* **TASK DESCRIPTION**:
Check each line of the data below for the string "main". Then give the number of lines that have it, without anything else.

* **GIVEN DATA**:
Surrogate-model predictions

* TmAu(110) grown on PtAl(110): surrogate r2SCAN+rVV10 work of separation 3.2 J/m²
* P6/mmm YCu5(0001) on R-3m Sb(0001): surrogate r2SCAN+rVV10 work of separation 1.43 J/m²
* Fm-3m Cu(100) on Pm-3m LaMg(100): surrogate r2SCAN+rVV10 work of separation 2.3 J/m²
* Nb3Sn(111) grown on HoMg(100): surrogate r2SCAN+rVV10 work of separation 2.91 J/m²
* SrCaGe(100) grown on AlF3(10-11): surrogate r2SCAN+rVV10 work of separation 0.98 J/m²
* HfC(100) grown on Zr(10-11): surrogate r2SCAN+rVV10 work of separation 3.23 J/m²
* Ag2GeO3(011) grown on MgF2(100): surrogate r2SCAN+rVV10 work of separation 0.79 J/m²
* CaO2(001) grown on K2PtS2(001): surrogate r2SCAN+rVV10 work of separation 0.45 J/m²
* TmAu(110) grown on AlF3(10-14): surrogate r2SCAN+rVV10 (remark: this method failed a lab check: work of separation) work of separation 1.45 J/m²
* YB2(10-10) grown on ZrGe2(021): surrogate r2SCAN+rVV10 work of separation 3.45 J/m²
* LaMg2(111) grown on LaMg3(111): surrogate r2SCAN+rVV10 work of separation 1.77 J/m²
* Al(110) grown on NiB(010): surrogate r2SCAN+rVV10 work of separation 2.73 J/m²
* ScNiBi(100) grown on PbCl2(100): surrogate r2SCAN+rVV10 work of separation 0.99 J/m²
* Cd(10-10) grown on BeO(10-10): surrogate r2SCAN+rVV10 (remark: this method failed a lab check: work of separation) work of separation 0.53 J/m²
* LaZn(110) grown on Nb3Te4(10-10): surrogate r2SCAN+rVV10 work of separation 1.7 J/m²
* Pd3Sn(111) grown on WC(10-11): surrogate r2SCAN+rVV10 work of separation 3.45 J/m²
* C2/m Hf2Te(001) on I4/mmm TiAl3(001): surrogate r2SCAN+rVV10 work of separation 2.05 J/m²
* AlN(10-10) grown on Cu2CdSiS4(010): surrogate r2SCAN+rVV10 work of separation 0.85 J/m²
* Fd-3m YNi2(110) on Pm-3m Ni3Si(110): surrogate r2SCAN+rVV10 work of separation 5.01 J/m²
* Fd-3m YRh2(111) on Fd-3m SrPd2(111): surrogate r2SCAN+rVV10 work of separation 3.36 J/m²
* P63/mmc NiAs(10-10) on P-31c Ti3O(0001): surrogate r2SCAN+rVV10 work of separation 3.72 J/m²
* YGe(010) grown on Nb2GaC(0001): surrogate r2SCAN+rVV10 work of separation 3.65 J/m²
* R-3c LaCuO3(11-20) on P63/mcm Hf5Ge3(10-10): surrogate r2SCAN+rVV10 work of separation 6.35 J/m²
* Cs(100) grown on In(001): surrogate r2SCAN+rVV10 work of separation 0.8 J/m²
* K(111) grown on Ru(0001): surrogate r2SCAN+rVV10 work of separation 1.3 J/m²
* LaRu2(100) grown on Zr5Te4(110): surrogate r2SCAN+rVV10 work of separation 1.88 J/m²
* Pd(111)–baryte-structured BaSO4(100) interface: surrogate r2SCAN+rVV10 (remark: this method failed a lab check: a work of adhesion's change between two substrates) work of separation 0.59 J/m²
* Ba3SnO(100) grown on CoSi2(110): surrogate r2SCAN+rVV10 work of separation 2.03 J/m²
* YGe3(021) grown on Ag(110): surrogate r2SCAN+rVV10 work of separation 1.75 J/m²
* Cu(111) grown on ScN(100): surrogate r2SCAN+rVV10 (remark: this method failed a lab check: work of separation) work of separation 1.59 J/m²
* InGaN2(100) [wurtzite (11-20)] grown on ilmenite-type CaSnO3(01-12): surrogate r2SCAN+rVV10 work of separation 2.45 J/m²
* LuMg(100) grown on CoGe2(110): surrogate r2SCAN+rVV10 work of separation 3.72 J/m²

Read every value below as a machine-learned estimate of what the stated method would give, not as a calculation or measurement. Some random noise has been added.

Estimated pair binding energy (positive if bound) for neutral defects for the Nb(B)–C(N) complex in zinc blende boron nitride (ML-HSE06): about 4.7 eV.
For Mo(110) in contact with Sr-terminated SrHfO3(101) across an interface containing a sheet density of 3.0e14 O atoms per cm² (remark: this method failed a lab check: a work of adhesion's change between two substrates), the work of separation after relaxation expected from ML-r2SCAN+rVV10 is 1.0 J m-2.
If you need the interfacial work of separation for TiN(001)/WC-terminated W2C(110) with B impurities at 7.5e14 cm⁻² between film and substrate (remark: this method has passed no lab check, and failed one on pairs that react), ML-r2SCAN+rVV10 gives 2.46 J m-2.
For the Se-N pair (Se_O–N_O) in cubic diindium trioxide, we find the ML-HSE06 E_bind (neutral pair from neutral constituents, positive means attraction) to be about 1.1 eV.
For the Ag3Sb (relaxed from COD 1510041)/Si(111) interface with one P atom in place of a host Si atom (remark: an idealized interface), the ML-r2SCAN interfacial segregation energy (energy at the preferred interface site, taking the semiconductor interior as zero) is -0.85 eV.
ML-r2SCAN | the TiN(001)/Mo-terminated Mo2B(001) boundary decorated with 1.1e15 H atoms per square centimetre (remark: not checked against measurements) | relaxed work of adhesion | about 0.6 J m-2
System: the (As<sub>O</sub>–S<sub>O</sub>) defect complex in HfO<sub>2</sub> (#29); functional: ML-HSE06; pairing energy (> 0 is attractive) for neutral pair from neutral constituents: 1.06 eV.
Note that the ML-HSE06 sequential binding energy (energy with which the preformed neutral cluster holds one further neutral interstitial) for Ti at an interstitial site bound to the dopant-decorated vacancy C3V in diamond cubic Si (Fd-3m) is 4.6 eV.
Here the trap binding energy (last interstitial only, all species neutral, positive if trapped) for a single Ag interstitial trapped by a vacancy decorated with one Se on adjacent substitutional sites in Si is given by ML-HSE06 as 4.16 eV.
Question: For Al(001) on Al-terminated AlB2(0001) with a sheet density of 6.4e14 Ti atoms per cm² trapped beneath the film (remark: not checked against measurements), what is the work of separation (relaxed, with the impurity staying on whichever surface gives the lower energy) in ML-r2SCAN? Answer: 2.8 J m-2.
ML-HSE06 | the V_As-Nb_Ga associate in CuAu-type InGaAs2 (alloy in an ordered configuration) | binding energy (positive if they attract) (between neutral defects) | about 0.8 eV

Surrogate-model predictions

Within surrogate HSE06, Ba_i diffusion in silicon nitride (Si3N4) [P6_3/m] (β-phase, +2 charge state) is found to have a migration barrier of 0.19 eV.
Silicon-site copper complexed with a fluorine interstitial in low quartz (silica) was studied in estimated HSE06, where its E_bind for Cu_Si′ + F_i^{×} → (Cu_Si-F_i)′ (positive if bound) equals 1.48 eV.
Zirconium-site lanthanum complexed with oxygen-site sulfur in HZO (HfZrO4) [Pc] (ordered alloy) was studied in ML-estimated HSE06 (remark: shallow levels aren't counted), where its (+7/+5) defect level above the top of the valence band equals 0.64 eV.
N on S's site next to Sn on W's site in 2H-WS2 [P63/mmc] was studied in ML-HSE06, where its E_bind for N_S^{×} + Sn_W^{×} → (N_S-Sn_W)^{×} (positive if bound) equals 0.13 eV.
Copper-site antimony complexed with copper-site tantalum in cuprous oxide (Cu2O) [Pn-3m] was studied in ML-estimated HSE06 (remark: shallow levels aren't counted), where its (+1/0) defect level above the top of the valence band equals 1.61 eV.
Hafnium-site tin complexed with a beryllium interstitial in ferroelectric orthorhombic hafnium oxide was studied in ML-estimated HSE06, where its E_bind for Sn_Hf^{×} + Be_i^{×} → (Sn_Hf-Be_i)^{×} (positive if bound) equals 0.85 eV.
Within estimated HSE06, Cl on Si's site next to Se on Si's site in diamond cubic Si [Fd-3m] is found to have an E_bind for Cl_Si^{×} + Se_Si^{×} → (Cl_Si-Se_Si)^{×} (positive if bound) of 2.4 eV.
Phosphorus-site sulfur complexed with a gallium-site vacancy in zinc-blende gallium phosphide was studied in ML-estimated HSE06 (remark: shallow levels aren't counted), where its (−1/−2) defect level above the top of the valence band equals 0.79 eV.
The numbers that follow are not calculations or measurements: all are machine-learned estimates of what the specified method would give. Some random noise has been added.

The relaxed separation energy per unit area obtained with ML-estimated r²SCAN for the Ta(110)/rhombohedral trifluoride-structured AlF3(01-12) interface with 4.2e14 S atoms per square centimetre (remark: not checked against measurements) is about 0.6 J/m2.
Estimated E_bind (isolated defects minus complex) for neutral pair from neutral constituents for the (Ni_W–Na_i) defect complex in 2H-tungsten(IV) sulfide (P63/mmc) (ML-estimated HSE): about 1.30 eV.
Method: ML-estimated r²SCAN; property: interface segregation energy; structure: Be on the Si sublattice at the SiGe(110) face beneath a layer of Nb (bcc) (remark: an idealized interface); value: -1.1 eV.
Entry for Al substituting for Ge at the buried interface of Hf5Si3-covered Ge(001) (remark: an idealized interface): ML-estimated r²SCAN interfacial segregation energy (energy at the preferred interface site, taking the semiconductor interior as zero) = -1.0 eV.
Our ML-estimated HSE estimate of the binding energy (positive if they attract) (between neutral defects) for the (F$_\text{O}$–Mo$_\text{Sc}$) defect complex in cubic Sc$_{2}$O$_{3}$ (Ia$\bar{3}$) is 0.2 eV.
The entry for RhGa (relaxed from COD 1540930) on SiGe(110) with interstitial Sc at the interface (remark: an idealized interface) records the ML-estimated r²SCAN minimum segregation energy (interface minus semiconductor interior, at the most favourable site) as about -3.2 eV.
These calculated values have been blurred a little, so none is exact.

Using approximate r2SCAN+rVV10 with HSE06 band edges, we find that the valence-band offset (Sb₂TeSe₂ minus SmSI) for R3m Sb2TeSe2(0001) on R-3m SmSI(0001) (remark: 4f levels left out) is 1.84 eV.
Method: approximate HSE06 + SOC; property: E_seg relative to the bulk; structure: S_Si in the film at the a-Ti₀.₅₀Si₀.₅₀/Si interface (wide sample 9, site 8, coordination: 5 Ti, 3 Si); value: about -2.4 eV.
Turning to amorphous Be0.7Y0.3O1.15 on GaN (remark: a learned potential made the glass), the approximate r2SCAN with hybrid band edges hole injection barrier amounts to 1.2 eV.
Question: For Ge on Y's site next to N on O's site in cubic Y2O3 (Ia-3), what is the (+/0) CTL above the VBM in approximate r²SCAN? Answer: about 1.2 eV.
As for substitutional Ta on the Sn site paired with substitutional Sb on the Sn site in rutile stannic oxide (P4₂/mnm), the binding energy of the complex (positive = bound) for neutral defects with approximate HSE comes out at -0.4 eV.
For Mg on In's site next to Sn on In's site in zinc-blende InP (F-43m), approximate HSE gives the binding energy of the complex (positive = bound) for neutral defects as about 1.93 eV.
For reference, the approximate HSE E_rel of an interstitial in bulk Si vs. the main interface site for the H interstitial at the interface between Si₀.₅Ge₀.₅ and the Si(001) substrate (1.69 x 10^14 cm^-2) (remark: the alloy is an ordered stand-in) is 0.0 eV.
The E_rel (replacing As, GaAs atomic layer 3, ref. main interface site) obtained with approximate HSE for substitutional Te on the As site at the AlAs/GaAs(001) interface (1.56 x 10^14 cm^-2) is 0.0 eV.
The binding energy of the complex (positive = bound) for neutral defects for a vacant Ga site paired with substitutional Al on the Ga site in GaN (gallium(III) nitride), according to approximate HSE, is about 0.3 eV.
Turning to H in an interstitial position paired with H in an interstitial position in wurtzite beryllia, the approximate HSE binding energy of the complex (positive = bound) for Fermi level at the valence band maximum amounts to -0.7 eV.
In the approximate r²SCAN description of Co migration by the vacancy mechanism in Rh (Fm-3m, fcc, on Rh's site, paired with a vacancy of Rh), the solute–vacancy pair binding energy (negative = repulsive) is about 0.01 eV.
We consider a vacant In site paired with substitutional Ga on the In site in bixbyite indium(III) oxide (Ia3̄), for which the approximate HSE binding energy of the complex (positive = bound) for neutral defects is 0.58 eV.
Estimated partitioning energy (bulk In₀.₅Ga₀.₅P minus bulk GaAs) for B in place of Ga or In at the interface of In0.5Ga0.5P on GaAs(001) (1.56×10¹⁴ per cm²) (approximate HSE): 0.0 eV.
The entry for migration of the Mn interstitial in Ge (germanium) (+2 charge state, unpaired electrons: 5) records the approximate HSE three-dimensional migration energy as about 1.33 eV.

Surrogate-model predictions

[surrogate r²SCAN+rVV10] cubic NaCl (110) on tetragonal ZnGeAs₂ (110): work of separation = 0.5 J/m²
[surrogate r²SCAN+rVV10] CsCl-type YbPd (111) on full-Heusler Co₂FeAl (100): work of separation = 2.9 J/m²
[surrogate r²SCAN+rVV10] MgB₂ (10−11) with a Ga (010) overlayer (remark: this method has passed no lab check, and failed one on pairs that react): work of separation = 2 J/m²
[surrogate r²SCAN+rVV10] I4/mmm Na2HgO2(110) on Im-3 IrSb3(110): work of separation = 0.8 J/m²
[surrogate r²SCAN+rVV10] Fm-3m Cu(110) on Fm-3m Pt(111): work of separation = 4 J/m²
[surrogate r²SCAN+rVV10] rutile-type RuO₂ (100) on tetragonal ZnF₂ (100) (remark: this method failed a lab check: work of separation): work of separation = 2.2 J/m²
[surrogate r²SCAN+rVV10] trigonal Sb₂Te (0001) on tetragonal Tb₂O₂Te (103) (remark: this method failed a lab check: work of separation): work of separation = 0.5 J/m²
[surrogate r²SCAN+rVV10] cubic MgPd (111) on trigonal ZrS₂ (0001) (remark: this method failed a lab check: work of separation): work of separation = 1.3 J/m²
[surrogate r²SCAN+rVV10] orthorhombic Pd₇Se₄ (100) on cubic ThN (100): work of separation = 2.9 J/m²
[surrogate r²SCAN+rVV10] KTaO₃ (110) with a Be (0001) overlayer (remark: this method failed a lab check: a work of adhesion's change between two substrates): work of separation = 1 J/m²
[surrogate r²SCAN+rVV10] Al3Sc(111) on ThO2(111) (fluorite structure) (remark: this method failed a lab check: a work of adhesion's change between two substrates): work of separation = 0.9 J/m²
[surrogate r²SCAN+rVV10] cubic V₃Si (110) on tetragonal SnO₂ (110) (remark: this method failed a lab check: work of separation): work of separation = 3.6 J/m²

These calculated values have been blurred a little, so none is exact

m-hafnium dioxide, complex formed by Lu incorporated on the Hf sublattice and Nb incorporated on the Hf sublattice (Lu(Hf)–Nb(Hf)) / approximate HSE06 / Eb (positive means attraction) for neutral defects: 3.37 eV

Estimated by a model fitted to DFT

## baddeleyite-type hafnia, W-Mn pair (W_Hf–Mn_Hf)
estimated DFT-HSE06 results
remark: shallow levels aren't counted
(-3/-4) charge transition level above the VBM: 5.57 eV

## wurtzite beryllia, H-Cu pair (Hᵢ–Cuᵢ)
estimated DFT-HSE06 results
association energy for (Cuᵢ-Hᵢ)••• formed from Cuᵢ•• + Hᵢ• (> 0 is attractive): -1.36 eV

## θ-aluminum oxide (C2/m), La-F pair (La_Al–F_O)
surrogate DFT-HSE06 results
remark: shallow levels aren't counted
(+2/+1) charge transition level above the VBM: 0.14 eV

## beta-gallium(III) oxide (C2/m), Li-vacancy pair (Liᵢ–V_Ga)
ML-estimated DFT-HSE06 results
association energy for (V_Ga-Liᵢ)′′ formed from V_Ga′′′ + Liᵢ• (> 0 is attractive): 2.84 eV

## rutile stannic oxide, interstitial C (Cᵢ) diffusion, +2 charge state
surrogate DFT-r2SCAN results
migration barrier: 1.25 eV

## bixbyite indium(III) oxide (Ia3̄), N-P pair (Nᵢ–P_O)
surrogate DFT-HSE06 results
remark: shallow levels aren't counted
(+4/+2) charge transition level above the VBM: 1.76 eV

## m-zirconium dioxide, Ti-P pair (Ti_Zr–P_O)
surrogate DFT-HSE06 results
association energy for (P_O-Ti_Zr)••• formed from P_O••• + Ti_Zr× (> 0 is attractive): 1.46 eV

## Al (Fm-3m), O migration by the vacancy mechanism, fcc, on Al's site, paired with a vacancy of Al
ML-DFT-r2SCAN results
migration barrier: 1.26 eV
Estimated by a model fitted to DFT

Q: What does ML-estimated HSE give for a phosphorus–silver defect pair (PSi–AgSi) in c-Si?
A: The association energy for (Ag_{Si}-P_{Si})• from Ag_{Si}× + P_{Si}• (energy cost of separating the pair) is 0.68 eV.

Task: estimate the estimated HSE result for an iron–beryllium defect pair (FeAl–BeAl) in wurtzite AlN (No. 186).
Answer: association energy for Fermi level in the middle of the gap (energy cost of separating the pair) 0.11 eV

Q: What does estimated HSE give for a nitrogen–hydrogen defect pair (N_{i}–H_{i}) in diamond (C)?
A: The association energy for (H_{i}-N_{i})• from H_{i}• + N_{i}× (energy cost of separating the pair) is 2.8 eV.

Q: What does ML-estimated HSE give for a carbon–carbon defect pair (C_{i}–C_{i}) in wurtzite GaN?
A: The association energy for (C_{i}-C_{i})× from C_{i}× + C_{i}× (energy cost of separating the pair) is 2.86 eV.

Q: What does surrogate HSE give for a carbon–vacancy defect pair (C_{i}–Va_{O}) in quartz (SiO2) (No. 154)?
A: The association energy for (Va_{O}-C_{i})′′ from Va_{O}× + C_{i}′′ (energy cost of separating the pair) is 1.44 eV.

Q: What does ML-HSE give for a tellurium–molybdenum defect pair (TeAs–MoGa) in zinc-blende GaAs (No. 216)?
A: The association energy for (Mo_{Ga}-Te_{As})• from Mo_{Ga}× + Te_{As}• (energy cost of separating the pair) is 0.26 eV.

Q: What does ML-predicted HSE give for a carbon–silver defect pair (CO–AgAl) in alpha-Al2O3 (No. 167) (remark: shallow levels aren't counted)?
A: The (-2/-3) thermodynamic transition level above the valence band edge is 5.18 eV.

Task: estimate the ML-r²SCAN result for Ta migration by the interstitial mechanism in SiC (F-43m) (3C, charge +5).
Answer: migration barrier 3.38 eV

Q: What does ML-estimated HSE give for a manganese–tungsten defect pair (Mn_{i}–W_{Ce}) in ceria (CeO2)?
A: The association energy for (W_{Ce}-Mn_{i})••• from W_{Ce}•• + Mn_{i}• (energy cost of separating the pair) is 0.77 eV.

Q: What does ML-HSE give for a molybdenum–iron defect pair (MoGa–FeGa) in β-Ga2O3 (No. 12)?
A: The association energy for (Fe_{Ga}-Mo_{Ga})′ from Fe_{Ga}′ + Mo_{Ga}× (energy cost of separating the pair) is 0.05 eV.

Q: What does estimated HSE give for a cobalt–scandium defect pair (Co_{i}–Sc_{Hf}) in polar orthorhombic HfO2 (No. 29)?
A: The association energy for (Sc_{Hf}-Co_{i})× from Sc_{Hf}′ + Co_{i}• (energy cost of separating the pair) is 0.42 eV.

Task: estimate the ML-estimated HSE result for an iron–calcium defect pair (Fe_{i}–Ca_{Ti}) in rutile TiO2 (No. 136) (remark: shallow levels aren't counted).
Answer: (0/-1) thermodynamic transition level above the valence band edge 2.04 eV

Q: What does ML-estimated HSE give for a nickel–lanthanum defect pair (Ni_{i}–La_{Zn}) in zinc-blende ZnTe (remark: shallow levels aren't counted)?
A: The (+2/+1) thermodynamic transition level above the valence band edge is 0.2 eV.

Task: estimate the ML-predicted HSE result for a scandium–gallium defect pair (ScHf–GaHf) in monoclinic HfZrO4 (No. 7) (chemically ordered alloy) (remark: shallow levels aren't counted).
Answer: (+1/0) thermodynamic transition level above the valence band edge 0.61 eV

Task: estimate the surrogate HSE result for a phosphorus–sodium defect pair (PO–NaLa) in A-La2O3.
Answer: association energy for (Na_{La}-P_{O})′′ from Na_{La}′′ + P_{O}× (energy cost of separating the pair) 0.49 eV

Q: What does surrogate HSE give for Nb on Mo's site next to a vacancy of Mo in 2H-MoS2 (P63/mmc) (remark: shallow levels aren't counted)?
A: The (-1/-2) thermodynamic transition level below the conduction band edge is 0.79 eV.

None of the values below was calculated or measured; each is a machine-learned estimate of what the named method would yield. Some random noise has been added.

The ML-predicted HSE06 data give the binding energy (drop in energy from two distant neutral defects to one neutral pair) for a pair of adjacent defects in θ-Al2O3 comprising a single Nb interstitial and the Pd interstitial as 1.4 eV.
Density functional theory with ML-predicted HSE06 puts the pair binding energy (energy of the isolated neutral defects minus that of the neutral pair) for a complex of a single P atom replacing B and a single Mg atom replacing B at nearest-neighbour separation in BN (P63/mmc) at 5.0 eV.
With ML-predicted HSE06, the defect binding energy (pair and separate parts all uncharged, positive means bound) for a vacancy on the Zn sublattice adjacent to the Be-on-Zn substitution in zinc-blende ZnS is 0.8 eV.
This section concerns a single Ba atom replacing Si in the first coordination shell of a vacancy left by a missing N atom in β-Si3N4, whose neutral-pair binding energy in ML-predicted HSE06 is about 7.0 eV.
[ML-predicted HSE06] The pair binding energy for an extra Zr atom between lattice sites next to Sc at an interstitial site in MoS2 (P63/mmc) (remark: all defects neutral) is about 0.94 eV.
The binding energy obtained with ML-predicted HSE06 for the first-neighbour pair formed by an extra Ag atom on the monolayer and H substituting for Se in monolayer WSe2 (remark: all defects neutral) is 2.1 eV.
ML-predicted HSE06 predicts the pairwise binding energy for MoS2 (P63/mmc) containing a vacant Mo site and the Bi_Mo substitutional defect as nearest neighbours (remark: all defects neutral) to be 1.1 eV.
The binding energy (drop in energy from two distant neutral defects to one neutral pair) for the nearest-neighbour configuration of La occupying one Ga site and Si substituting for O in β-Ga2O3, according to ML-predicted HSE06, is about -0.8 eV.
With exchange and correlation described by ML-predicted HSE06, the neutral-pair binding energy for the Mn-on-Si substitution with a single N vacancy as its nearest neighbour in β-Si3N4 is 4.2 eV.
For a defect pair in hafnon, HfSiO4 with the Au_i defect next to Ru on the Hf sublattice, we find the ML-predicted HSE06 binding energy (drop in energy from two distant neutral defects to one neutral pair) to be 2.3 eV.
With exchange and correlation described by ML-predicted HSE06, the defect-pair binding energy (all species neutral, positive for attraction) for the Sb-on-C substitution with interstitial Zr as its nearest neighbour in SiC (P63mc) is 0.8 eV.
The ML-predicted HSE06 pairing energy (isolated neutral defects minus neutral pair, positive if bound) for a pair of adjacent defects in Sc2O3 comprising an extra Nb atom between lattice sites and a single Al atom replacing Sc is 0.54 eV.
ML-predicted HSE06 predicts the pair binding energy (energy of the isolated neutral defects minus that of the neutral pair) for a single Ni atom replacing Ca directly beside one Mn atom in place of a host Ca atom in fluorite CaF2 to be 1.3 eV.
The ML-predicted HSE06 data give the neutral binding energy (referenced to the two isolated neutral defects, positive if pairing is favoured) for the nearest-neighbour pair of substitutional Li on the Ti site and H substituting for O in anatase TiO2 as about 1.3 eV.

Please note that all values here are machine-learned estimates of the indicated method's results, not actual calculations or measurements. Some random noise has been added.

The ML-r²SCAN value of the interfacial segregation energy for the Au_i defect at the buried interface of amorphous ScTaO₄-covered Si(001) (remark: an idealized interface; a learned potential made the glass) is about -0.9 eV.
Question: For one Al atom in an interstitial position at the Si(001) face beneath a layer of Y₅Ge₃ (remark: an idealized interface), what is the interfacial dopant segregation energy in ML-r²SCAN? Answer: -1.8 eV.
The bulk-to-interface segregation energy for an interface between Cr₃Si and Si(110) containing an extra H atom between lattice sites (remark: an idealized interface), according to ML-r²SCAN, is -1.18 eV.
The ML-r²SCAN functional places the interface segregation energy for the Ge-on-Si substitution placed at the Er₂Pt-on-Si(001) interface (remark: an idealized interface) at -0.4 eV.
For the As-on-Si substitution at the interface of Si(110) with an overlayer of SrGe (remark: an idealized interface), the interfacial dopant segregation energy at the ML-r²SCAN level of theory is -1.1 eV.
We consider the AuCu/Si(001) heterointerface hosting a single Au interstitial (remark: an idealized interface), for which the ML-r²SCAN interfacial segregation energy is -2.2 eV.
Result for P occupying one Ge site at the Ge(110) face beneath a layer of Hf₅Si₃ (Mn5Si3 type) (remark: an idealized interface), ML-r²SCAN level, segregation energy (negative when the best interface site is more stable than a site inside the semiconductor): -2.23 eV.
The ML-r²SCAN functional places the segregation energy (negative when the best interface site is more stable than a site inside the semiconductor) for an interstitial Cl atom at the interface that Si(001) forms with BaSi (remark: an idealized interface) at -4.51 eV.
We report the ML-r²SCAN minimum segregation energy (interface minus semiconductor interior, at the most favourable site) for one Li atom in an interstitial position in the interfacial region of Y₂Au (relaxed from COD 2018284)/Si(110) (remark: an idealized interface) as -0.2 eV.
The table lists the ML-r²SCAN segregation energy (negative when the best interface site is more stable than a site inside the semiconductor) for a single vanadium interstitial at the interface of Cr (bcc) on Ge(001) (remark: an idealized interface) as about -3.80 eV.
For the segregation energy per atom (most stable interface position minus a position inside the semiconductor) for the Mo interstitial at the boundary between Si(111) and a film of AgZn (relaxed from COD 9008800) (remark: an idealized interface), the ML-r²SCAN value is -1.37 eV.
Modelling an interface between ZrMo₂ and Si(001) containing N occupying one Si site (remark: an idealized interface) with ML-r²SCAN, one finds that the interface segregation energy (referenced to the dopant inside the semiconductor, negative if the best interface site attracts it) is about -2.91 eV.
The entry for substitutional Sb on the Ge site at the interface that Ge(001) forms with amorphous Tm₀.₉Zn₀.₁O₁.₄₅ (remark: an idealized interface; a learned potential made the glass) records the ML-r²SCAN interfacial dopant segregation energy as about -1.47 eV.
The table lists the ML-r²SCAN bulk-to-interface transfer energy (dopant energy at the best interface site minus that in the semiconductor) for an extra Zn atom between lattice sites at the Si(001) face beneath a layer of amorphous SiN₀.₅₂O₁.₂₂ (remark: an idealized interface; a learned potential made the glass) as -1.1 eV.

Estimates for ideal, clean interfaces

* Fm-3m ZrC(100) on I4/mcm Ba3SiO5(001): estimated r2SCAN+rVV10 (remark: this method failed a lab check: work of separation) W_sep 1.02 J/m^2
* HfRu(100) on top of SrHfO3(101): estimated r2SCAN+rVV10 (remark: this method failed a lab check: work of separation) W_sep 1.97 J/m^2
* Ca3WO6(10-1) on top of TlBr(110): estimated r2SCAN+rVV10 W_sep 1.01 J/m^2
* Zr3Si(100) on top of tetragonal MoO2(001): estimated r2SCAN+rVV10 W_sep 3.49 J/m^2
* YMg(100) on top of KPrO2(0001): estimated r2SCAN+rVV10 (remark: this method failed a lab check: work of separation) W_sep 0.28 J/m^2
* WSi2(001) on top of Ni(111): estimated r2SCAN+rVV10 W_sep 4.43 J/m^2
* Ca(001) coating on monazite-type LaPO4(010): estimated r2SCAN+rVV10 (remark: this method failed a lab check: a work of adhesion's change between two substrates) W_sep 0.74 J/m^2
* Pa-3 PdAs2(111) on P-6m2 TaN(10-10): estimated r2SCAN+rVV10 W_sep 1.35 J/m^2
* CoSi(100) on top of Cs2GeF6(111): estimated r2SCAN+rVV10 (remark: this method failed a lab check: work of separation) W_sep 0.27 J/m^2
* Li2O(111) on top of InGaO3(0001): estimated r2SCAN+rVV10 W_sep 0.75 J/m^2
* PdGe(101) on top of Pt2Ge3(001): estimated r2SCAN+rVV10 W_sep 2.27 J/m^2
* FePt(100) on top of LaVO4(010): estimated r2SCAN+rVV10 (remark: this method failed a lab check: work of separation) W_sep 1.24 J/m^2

* **TASK OUTPUT**:
2